Problem statement:
Nothing in the records that follow should differ once you have copied them out.

[Collected data]

Calculated properties

Formula  Space group  Functional  Result
DyPdSn  Pnma  DFT (r2SCAN)  free-carrier plasma frequency 3.79 eV; r.m.s. Fermi speed 5.30 ×10⁵ m/s; figure of merit ρ$_{0λ}$ 19.0 ×10⁻¹⁶ Ω m²; plasma frequency along the direction where it is lowest 3.48 eV; ω$_{p}$,max 4.29 eV; ρλ product along the best axis 14.6 ×10⁻¹⁶ Ω m²
Al$_{3}$Cu$_{2}$Sr  Cmcm  DFT (r2SCAN)  cell volume per atom 18.3 A^3/atom
MoZn$_{3}$  Pm$\bar{3}$m  DFT (r2SCAN)  interband ε$_{2}$ at 0.5 eV 15; interband ε$_{2}$ at 0.75 eV 12; interband ε$_{2}$ at 1 eV 10; interband ε$_{2}$ at 1.25 eV 8.8; interband ε$_{2}$ at 1.5 eV 9.1; interband ε$_{2}$ at 2 eV 11
C9H18Cl2N6OS  P-1  r2SCAN+rVV10  d$_{NN}$(H–O) 0.98 Å; d$_{NN}$(H–N) 1.01 Å; d$_{NN}$(C–H) 1.09 Å; d$_{NN}$(C–N) 1.30 Å; shortest C–C bond length 1.40 Å; d$_{NN}$(C–S) 1.73 Å
Ge$_{13}$Os$_{4}$Sm$_{3}$  Pm$\bar{3}$n  DFT (r2SCAN)  per-atom electron population of the occupied Ge(4p) states 2.6; centroid of the occupied Ge 4p PDOS (E$_{F}$ = 0) -3.44 eV
Sc2GaAlC  P4/mmm  DFT (r2SCAN)  mean atoms-in-molecules (AIM) basin volume for Sc 11.1 Å³; mean atoms-in-molecules (AIM) basin volume for Ga 29.6 Å³; mean atoms-in-molecules (AIM) basin volume for Al 9.9 Å³; mean atoms-in-molecules (AIM) basin volume for C 18.4 Å³
AgBr$_{8}$H$_{2}$Pu  P$\bar{1}$  r2SCAN+rVV10  per-atom electron population of the occupied Ag(4d) states 9.7; Ag 4d-band center vs. VBM (occupied states) -3.29 eV; per-atom electron population of the occupied Pu(6d) states 2.3; per-atom electron population of the occupied Pu(5f) states 5.0; Pu 5f-band center vs. VBM (occupied states) -1.33 eV; per-atom electron population of the occupied H(1s) states 0.6
CaF$_{4}$Zn  I4$_{1}$/amd  DFT (r2SCAN)  calculated minimum direct band gap 5.60 eV
ordered Ga$_{0.5}$Al$_{0.5}$Sb  P$\bar{4}$m2  r2SCAN+rVV10  energy offset between the first and second valence bands 0.00 eV
Gd5Sn3O  I4/mcm  DFT (r2SCAN)  d$_{NN}$(Gd–O) 2.27 Å; shortest Sn–Sn bond length 3.07 Å; d$_{NN}$(Gd–Sn) 3.18 Å
As$_{2}$Pd$_{7}$Y  I4/mmm  DFT (r2SCAN)  bulk modulus B 144 GPa
NiO$_{7}$P$_{2}$Zn  P$\bar{1}$  r2SCAN+U  B/G 1.52; speed of longitudinal sound waves 6.31 km s⁻¹; transverse acoustic velocity 3.74 km s⁻¹; average sound velocity 4.14 km s⁻¹; Debye temperature 561 K; minimum lattice thermal conductivity κ$_{min}$ 1.6 W m-1 K-1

Result:
Calculated properties

Formula  Space group  Functional  Result
DyPdSn  Pnma  DFT (r2SCAN)  free-carrier plasma frequency 3.79 eV; r.m.s. Fermi speed 5.30 ×10⁵ m/s; figure of merit ρ$_{0λ}$ 19.0 ×10⁻¹⁶ Ω m²; plasma frequency along the direction where it is lowest 3.48 eV; ω$_{p}$,max 4.29 eV; ρλ product along the best axis 14.6 ×10⁻¹⁶ Ω m²
Al$_{3}$Cu$_{2}$Sr  Cmcm  DFT (r2SCAN)  cell volume per atom 18.3 A^3/atom
MoZn$_{3}$  Pm$\bar{3}$m  DFT (r2SCAN)  interband ε$_{2}$ at 0.5 eV 15; interband ε$_{2}$ at 0.75 eV 12; interband ε$_{2}$ at 1 eV 10; interband ε$_{2}$ at 1.25 eV 8.8; interband ε$_{2}$ at 1.5 eV 9.1; interband ε$_{2}$ at 2 eV 11
C9H18Cl2N6OS  P-1  r2SCAN+rVV10  d$_{NN}$(H–O) 0.98 Å; d$_{NN}$(H–N) 1.01 Å; d$_{NN}$(C–H) 1.09 Å; d$_{NN}$(C–N) 1.30 Å; shortest C–C bond length 1.40 Å; d$_{NN}$(C–S) 1.73 Å
Ge$_{13}$Os$_{4}$Sm$_{3}$  Pm$\bar{3}$n  DFT (r2SCAN)  per-atom electron population of the occupied Ge(4p) states 2.6; centroid of the occupied Ge 4p PDOS (E$_{F}$ = 0) -3.44 eV
Sc2GaAlC  P4/mmm  DFT (r2SCAN)  mean atoms-in-molecules (AIM) basin volume for Sc 11.1 Å³; mean atoms-in-molecules (AIM) basin volume for Ga 29.6 Å³; mean atoms-in-molecules (AIM) basin volume for Al 9.9 Å³; mean atoms-in-molecules (AIM) basin volume for C 18.4 Å³
AgBr$_{8}$H$_{2}$Pu  P$\bar{1}$  r2SCAN+rVV10  per-atom electron population of the occupied Ag(4d) states 9.7; Ag 4d-band center vs. VBM (occupied states) -3.29 eV; per-atom electron population of the occupied Pu(6d) states 2.3; per-atom electron population of the occupied Pu(5f) states 5.0; Pu 5f-band center vs. VBM (occupied states) -1.33 eV; per-atom electron population of the occupied H(1s) states 0.6
CaF$_{4}$Zn  I4$_{1}$/amd  DFT (r2SCAN)  calculated minimum direct band gap 5.60 eV
ordered Ga$_{0.5}$Al$_{0.5}$Sb  P$\bar{4}$m2  r2SCAN+rVV10  energy offset between the first and second valence bands 0.00 eV
Gd5Sn3O  I4/mcm  DFT (r2SCAN)  d$_{NN}$(Gd–O) 2.27 Å; shortest Sn–Sn bond length 3.07 Å; d$_{NN}$(Gd–Sn) 3.18 Å
As$_{2}$Pd$_{7}$Y  I4/mmm  DFT (r2SCAN)  bulk modulus B 144 GPa
NiO$_{7}$P$_{2}$Zn  P$\bar{1}$  r2SCAN+U  B/G 1.52; speed of longitudinal sound waves 6.31 km s⁻¹; transverse acoustic velocity 3.74 km s⁻¹; average sound velocity 4.14 km s⁻¹; Debye temperature 561 K; minimum lattice thermal conductivity κ$_{min}$ 1.6 W m-1 K-1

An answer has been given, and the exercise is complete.